> **Work order**: Give back exactly the lines of the material below, starting with the line with "the gas-phase dissociative ionization e⁻ + TiCl4(NMe3)" and going on through the line with "Within ωB97M-V//ωB97X-D3(BJ), the gas-phase".

##### Dataset extract #####

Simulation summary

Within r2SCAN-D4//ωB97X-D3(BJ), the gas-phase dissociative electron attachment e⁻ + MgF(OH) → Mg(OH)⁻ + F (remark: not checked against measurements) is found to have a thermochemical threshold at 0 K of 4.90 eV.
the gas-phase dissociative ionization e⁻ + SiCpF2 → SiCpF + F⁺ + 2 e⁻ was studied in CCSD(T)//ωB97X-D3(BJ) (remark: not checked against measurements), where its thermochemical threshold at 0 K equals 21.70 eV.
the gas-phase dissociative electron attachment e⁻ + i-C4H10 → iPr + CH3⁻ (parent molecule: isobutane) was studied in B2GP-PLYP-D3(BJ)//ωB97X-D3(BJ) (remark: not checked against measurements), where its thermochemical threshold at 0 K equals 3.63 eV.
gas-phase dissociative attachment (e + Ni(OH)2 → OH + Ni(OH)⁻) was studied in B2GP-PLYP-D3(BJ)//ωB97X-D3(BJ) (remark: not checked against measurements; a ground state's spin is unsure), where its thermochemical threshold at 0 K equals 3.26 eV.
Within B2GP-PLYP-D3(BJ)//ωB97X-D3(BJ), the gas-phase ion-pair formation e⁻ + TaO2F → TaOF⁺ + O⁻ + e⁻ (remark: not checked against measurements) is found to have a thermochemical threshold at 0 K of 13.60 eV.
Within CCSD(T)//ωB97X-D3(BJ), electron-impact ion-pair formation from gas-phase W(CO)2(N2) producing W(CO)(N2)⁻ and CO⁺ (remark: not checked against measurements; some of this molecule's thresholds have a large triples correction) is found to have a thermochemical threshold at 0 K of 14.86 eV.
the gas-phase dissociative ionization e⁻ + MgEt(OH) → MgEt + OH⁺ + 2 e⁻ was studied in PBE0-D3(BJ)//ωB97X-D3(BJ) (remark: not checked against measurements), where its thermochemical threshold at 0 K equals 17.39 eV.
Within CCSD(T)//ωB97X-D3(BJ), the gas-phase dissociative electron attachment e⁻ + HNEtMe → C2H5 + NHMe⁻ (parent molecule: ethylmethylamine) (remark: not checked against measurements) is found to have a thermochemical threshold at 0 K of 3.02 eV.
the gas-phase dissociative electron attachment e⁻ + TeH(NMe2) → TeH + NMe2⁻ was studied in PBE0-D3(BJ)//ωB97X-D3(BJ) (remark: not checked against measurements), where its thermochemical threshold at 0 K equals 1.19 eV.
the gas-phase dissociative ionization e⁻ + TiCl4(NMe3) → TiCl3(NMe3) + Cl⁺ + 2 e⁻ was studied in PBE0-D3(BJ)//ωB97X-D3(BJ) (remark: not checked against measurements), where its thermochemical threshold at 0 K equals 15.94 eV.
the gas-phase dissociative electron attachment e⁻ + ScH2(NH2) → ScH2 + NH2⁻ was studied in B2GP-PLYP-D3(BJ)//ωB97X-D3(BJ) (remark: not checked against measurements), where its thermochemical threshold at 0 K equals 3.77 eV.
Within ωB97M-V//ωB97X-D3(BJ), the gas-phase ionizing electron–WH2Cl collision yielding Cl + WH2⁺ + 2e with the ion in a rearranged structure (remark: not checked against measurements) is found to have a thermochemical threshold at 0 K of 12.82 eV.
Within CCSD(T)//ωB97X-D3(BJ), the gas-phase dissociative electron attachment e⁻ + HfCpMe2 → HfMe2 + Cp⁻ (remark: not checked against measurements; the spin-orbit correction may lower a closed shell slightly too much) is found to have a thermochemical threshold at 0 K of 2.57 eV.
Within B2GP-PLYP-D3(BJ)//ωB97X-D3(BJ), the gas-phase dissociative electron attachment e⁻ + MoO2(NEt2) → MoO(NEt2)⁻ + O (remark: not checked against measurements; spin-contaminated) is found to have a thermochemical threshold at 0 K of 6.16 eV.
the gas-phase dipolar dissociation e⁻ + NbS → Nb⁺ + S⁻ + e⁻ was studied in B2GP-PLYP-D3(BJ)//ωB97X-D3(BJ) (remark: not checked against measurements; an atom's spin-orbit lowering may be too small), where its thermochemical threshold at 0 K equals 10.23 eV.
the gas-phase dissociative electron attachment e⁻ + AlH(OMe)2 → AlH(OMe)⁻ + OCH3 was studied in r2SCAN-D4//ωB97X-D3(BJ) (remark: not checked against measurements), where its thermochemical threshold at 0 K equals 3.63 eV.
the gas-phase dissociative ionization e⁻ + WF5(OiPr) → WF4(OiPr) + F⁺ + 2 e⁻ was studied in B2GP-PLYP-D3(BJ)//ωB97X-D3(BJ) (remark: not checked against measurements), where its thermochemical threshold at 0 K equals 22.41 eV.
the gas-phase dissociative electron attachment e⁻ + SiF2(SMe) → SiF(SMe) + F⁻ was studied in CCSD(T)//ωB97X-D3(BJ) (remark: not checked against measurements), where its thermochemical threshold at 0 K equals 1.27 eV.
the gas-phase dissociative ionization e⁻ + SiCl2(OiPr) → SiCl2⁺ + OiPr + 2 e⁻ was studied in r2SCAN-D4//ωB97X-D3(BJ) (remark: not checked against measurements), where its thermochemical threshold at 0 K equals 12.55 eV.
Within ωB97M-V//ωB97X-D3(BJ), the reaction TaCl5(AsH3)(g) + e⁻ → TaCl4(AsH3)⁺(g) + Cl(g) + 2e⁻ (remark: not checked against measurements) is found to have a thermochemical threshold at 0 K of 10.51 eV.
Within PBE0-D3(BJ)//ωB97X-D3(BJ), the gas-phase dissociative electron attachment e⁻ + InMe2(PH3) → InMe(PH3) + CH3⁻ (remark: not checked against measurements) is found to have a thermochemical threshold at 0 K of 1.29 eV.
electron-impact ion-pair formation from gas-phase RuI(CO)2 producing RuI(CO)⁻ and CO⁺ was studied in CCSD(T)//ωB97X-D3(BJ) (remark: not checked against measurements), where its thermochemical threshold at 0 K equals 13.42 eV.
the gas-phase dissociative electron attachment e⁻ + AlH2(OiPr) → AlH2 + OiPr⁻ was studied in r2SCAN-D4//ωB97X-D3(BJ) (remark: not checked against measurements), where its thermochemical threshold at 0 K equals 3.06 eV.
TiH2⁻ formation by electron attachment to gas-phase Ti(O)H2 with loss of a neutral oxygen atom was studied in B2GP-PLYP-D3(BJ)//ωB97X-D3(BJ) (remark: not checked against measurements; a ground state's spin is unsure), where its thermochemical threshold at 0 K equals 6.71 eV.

#####

> **Exercise response**:
the gas-phase dissociative ionization e⁻ + TiCl4(NMe3) → TiCl3(NMe3) + Cl⁺ + 2 e⁻ was studied in PBE0-D3(BJ)//ωB97X-D3(BJ) (remark: not checked against measurements), where its thermochemical threshold at 0 K equals 15.94 eV.
the gas-phase dissociative electron attachment e⁻ + ScH2(NH2) → ScH2 + NH2⁻ was studied in B2GP-PLYP-D3(BJ)//ωB97X-D3(BJ) (remark: not checked against measurements), where its thermochemical threshold at 0 K equals 3.77 eV.
Within ωB97M-V//ωB97X-D3(BJ), the gas-phase ionizing electron–WH2Cl collision yielding Cl + WH2⁺ + 2e with the ion in a rearranged structure (remark: not checked against measurements) is found to have a thermochemical threshold at 0 K of 12.82 eV.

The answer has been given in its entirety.